Only the stretch of the listing below that runs from the line with "Q: What does HSE06 on r2SCAN geometries give for a Ga" through the line with "Task: estimate the RPBE//rev-vdW-DF2" is to be printed, exactly and with both ends.

┌────────

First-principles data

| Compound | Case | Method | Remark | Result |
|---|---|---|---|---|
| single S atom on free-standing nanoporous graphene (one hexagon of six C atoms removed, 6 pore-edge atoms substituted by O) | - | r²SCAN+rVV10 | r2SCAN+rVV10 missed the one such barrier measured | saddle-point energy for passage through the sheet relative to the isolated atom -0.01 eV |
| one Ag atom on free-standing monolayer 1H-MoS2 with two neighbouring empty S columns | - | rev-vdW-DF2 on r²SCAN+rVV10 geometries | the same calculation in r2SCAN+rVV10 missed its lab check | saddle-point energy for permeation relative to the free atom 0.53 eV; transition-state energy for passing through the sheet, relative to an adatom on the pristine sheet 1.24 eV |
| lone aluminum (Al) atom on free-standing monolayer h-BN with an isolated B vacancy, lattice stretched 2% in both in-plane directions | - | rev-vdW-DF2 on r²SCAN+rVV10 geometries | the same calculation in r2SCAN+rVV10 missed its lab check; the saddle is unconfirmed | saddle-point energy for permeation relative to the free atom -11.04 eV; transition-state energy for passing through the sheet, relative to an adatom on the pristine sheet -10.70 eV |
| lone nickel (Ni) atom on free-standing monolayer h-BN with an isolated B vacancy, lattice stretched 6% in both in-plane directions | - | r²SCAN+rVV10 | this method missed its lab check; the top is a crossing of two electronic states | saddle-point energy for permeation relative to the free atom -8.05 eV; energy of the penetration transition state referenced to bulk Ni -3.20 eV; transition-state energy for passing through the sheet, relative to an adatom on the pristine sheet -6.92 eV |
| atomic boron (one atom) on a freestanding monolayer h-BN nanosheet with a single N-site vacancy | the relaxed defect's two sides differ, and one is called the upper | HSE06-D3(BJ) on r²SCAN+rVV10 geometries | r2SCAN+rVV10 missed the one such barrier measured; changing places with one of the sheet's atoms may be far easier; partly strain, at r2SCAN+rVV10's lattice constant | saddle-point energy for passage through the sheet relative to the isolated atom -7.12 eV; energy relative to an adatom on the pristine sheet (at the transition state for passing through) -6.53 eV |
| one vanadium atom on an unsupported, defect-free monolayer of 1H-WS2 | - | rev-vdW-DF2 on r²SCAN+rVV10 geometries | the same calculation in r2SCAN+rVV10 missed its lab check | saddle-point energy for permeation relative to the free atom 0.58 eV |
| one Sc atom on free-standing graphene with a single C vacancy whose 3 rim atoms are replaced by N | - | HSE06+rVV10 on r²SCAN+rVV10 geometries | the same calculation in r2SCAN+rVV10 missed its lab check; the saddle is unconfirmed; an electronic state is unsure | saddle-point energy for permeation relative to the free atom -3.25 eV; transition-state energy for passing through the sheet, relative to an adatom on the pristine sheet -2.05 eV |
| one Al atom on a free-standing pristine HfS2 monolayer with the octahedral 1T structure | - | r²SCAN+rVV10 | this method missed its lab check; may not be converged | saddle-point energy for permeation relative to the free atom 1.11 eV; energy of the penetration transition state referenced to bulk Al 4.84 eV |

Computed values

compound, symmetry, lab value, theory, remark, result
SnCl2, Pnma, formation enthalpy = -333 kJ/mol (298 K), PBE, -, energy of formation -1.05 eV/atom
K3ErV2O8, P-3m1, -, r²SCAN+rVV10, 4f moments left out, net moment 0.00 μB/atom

└────────
┌────────

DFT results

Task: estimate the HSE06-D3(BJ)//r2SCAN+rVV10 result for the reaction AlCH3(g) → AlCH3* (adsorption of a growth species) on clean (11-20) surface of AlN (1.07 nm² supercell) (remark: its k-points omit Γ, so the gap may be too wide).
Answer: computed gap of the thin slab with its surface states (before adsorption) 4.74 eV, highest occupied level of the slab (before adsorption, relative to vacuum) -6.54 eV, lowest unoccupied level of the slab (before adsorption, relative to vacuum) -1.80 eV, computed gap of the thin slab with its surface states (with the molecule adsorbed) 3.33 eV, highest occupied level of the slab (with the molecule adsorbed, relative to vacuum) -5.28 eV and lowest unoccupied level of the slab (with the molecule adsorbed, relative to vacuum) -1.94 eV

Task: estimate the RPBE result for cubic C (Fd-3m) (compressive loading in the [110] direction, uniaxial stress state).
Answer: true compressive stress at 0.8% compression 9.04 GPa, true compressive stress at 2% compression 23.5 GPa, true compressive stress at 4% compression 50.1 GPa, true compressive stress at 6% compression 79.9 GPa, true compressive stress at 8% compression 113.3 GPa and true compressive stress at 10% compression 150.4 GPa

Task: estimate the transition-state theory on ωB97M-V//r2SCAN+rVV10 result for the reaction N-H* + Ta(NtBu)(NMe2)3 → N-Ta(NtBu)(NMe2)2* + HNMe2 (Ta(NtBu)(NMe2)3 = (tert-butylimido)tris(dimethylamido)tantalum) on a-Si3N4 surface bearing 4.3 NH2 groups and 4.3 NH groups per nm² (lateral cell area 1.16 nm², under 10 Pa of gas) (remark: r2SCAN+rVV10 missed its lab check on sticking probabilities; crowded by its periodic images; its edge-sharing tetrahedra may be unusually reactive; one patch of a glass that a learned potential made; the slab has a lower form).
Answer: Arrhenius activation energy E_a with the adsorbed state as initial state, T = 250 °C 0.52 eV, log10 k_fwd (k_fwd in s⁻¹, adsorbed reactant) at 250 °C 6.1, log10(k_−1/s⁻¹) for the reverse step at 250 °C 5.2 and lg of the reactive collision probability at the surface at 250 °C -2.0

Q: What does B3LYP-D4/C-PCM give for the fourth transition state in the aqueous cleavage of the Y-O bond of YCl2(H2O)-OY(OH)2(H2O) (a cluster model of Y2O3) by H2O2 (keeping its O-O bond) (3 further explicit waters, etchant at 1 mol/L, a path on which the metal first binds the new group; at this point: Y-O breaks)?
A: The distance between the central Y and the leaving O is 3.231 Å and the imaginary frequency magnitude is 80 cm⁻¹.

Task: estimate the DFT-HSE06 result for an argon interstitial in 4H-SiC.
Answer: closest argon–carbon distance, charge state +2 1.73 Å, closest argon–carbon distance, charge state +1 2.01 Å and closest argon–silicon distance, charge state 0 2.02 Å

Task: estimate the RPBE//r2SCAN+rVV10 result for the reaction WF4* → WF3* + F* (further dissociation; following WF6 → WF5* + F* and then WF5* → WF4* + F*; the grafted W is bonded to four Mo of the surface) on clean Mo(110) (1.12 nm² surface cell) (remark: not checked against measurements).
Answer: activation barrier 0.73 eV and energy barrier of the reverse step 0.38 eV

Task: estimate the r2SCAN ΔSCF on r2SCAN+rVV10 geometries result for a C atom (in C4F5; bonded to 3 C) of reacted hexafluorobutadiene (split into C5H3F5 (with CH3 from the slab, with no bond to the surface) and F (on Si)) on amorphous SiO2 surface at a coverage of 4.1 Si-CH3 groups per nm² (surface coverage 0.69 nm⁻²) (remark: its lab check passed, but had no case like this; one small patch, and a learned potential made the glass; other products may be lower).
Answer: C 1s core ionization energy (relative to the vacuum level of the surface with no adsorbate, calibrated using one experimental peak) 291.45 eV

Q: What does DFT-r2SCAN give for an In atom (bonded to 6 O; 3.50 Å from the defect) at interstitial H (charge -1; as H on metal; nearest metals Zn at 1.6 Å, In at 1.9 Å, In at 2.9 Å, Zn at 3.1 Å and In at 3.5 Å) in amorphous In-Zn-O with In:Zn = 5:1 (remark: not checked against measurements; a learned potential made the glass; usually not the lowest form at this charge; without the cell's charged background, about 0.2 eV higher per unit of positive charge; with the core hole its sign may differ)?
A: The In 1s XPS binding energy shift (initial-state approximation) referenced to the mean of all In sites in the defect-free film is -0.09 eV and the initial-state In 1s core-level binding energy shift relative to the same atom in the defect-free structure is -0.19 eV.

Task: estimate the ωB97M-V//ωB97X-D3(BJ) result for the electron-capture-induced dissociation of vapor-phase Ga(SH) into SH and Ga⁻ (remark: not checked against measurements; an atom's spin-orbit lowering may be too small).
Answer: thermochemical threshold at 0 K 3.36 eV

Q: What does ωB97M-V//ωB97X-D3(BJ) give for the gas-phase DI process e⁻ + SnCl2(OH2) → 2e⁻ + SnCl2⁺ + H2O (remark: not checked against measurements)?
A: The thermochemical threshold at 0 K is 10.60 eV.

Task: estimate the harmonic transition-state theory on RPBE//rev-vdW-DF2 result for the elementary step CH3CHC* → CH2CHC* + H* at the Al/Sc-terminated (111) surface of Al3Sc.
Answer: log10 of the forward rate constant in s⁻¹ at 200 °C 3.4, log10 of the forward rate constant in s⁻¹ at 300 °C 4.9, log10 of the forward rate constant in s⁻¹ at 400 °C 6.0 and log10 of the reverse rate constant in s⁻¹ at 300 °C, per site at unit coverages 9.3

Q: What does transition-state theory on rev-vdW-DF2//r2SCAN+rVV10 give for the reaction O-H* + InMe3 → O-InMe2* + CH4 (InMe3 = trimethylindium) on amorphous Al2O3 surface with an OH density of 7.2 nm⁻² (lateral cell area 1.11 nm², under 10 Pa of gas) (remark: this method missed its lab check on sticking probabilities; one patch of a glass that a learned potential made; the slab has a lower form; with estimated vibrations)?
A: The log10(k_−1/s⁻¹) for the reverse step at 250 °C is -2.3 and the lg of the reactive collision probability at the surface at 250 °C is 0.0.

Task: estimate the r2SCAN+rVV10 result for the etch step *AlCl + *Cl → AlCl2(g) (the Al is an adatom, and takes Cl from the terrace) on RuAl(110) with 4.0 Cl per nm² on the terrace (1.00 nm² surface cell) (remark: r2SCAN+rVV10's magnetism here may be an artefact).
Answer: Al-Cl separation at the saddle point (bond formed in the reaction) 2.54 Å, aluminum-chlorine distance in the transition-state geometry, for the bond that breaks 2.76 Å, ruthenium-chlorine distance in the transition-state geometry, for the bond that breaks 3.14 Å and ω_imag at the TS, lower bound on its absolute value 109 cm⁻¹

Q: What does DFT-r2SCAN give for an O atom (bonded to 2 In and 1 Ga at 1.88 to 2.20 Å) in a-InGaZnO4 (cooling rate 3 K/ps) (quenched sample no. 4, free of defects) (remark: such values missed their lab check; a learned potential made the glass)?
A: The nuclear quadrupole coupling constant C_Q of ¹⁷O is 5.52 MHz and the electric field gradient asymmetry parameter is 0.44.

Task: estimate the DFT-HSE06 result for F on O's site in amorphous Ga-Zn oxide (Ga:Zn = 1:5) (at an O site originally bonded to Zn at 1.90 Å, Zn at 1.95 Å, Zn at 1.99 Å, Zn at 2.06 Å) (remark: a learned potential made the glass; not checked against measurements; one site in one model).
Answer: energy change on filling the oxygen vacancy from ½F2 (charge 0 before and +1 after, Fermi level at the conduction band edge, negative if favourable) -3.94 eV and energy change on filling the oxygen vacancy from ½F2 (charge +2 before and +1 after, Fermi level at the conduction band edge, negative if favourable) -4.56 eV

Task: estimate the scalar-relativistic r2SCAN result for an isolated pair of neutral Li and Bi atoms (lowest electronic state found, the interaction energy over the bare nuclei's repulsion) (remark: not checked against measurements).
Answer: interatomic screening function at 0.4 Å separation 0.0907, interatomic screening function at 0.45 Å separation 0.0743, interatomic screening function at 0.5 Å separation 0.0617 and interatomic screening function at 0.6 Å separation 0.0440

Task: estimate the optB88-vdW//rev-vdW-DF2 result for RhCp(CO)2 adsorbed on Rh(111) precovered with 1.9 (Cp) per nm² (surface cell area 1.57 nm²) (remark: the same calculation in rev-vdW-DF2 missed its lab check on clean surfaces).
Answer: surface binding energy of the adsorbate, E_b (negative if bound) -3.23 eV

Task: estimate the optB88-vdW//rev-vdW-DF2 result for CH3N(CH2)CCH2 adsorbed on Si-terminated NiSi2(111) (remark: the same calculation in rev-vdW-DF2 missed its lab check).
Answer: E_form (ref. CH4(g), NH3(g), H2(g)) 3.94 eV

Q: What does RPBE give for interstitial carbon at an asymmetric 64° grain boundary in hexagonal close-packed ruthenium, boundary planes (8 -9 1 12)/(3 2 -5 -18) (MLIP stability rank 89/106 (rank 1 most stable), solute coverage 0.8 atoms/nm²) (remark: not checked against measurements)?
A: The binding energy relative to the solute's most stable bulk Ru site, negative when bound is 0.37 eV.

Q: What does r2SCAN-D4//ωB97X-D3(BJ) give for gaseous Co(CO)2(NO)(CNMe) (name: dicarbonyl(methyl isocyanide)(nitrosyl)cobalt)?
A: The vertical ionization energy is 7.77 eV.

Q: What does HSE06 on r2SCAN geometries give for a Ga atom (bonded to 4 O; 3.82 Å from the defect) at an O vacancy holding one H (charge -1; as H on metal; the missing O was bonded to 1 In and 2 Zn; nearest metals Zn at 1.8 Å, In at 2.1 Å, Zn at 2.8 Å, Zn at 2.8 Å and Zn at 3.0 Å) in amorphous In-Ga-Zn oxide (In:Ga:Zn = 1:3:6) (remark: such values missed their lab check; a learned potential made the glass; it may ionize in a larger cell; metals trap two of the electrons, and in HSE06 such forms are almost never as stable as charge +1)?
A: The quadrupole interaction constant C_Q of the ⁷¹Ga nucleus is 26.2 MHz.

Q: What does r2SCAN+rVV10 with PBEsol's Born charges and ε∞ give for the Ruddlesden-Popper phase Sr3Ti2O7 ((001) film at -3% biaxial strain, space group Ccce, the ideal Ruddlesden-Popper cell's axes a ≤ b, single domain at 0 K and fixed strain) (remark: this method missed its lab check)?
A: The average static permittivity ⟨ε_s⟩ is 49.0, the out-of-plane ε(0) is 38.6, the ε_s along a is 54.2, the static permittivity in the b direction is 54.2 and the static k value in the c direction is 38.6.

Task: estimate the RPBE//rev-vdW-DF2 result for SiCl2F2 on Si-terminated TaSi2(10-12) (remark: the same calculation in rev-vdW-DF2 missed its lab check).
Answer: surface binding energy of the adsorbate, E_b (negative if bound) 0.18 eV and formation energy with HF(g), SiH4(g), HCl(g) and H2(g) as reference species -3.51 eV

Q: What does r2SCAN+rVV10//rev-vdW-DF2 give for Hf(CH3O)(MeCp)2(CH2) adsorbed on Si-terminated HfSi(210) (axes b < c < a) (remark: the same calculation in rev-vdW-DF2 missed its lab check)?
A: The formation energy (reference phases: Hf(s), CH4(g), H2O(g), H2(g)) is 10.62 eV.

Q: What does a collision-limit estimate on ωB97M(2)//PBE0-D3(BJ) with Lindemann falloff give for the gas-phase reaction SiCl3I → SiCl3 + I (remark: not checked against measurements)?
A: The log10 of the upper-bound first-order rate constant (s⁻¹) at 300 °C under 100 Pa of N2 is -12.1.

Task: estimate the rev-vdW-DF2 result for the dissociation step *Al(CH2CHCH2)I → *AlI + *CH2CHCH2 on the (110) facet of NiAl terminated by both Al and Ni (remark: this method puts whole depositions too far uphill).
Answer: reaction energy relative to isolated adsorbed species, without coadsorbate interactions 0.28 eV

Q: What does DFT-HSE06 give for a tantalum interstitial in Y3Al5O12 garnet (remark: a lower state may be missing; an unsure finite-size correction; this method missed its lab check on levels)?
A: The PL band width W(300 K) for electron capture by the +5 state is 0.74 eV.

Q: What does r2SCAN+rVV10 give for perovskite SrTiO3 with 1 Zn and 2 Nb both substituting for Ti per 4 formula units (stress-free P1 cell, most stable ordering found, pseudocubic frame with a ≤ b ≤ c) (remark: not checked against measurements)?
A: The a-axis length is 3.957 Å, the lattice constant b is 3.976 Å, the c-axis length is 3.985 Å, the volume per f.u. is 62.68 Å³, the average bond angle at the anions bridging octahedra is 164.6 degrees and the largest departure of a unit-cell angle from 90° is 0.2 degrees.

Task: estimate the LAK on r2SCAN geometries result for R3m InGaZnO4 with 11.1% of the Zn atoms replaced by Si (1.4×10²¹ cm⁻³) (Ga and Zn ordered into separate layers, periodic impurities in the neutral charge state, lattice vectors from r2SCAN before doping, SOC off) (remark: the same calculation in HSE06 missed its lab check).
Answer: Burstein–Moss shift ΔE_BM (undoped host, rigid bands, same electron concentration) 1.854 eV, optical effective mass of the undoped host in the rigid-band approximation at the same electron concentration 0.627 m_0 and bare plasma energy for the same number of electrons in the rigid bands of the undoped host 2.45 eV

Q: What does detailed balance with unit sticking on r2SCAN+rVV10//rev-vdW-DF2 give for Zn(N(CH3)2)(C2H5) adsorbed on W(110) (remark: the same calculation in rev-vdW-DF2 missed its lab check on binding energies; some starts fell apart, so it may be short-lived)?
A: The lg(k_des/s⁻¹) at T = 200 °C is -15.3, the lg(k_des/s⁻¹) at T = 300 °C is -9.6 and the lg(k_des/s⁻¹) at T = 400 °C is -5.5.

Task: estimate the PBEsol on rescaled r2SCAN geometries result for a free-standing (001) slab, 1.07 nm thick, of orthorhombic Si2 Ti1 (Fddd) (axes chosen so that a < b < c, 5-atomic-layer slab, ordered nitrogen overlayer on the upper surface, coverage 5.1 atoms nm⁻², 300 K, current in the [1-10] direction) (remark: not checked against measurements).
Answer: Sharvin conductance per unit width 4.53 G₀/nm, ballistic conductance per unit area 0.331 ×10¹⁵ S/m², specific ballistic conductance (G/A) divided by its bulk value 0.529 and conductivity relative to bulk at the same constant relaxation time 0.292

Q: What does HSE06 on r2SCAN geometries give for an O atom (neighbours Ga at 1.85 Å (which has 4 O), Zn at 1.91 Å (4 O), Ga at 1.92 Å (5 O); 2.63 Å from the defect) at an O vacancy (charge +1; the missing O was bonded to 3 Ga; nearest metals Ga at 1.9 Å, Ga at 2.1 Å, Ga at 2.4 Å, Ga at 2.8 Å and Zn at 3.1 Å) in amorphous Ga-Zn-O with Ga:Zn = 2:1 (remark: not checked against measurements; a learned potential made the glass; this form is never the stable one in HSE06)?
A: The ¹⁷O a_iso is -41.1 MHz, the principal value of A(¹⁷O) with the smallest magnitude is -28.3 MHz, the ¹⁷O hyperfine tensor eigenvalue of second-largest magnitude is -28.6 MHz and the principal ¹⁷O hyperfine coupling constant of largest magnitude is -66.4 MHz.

└────────

PROBLEM SOLUTION:
Q: What does HSE06 on r2SCAN geometries give for a Ga atom (bonded to 4 O; 3.82 Å from the defect) at an O vacancy holding one H (charge -1; as H on metal; the missing O was bonded to 1 In and 2 Zn; nearest metals Zn at 1.8 Å, In at 2.1 Å, Zn at 2.8 Å, Zn at 2.8 Å and Zn at 3.0 Å) in amorphous In-Ga-Zn oxide (In:Ga:Zn = 1:3:6) (remark: such values missed their lab check; a learned potential made the glass; it may ionize in a larger cell; metals trap two of the electrons, and in HSE06 such forms are almost never as stable as charge +1)?
A: The quadrupole interaction constant C_Q of the ⁷¹Ga nucleus is 26.2 MHz.

Q: What does r2SCAN+rVV10 with PBEsol's Born charges and ε∞ give for the Ruddlesden-Popper phase Sr3Ti2O7 ((001) film at -3% biaxial strain, space group Ccce, the ideal Ruddlesden-Popper cell's axes a ≤ b, single domain at 0 K and fixed strain) (remark: this method missed its lab check)?
A: The average static permittivity ⟨ε_s⟩ is 49.0, the out-of-plane ε(0) is 38.6, the ε_s along a is 54.2, the static permittivity in the b direction is 54.2 and the static k value in the c direction is 38.6.

Task: estimate the RPBE//rev-vdW-DF2 result for SiCl2F2 on Si-terminated TaSi2(10-12) (remark: the same calculation in rev-vdW-DF2 missed its lab check).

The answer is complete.